PROBLEM TO WORK ON → In the listing that follows, the range to quote begins at the line that has "Ba<sub>2</sub>As<sub>2</sub>H<sub>4</sub>O<sub>9</sub>, 13.02 60" and ends after the line that has "Na4Si5O12, 13.11 81"; quote it verbatim and add nothing.

===== PROVIDED MATERIAL =====

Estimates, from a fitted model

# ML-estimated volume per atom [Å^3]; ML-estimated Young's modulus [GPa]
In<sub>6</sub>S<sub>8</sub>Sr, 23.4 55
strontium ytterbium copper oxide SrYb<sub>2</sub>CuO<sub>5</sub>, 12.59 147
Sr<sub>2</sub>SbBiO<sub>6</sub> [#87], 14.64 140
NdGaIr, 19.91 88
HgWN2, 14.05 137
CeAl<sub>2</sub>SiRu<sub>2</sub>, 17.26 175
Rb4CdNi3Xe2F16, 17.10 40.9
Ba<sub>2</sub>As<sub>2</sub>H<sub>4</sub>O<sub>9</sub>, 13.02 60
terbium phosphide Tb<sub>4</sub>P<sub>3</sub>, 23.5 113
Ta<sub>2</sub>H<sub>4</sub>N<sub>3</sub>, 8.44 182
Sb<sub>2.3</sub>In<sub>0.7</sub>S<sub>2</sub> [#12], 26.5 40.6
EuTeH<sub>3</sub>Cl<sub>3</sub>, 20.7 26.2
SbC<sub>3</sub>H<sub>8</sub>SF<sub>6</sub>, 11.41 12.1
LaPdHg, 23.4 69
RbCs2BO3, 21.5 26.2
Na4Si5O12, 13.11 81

=====
===== PROVIDED MATERIAL =====

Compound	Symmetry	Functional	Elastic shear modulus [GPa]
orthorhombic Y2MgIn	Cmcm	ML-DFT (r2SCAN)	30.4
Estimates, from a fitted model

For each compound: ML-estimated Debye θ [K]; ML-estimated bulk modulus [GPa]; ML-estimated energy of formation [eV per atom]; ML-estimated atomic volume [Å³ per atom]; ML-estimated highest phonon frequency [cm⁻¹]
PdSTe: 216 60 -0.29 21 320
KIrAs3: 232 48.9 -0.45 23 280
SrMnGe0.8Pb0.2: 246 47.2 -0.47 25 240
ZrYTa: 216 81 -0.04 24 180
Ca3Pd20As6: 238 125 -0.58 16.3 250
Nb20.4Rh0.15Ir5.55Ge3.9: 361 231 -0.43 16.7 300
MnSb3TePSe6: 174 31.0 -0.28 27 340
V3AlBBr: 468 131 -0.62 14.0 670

=====
===== PROVIDED MATERIAL =====

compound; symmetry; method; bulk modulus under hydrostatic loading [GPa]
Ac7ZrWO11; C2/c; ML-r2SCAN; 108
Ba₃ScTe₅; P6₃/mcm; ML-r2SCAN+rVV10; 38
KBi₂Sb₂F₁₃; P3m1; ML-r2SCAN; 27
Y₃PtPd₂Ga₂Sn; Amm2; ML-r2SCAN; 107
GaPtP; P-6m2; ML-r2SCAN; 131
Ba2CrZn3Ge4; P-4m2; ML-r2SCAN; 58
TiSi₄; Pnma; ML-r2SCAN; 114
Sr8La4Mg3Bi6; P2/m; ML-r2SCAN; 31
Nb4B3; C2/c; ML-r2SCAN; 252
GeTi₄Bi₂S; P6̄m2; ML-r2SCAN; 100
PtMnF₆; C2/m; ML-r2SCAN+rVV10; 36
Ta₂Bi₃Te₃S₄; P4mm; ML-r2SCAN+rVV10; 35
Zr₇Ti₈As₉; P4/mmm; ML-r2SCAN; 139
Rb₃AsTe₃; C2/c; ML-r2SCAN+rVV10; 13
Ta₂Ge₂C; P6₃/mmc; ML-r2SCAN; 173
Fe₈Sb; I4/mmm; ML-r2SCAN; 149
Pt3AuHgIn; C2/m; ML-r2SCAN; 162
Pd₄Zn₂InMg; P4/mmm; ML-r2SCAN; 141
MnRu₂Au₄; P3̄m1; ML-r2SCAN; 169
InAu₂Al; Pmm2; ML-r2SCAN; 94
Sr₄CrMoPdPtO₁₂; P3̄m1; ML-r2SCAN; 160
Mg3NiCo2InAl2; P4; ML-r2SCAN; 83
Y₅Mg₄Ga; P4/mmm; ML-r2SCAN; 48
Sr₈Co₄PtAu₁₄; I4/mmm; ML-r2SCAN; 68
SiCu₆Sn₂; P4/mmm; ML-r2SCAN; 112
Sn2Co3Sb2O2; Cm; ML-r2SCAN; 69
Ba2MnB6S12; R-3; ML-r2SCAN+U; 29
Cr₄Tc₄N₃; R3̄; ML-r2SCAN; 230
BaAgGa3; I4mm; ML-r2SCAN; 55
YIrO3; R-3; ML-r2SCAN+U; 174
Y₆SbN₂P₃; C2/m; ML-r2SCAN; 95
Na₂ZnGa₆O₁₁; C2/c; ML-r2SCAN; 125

=====

ANSWER SECTION →
Ba<sub>2</sub>As<sub>2</sub>H<sub>4</sub>O<sub>9</sub>, 13.02 60
terbium phosphide Tb<sub>4</sub>P<sub>3</sub>, 23.5 113
Ta<sub>2</sub>H<sub>4</sub>N<sub>3</sub>, 8.44 182
Sb<sub>2.3</sub>In<sub>0.7</sub>S<sub>2</sub> [#12], 26.5 40.6
EuTeH<sub>3</sub>Cl<sub>3</sub>, 20.7 26.2
SbC<sub>3</sub>H<sub>8</sub>SF<sub>6</sub>, 11.41 12.1
LaPdHg, 23.4 69
RbCs2BO3, 21.5 26.2
Na4Si5O12, 13.11 81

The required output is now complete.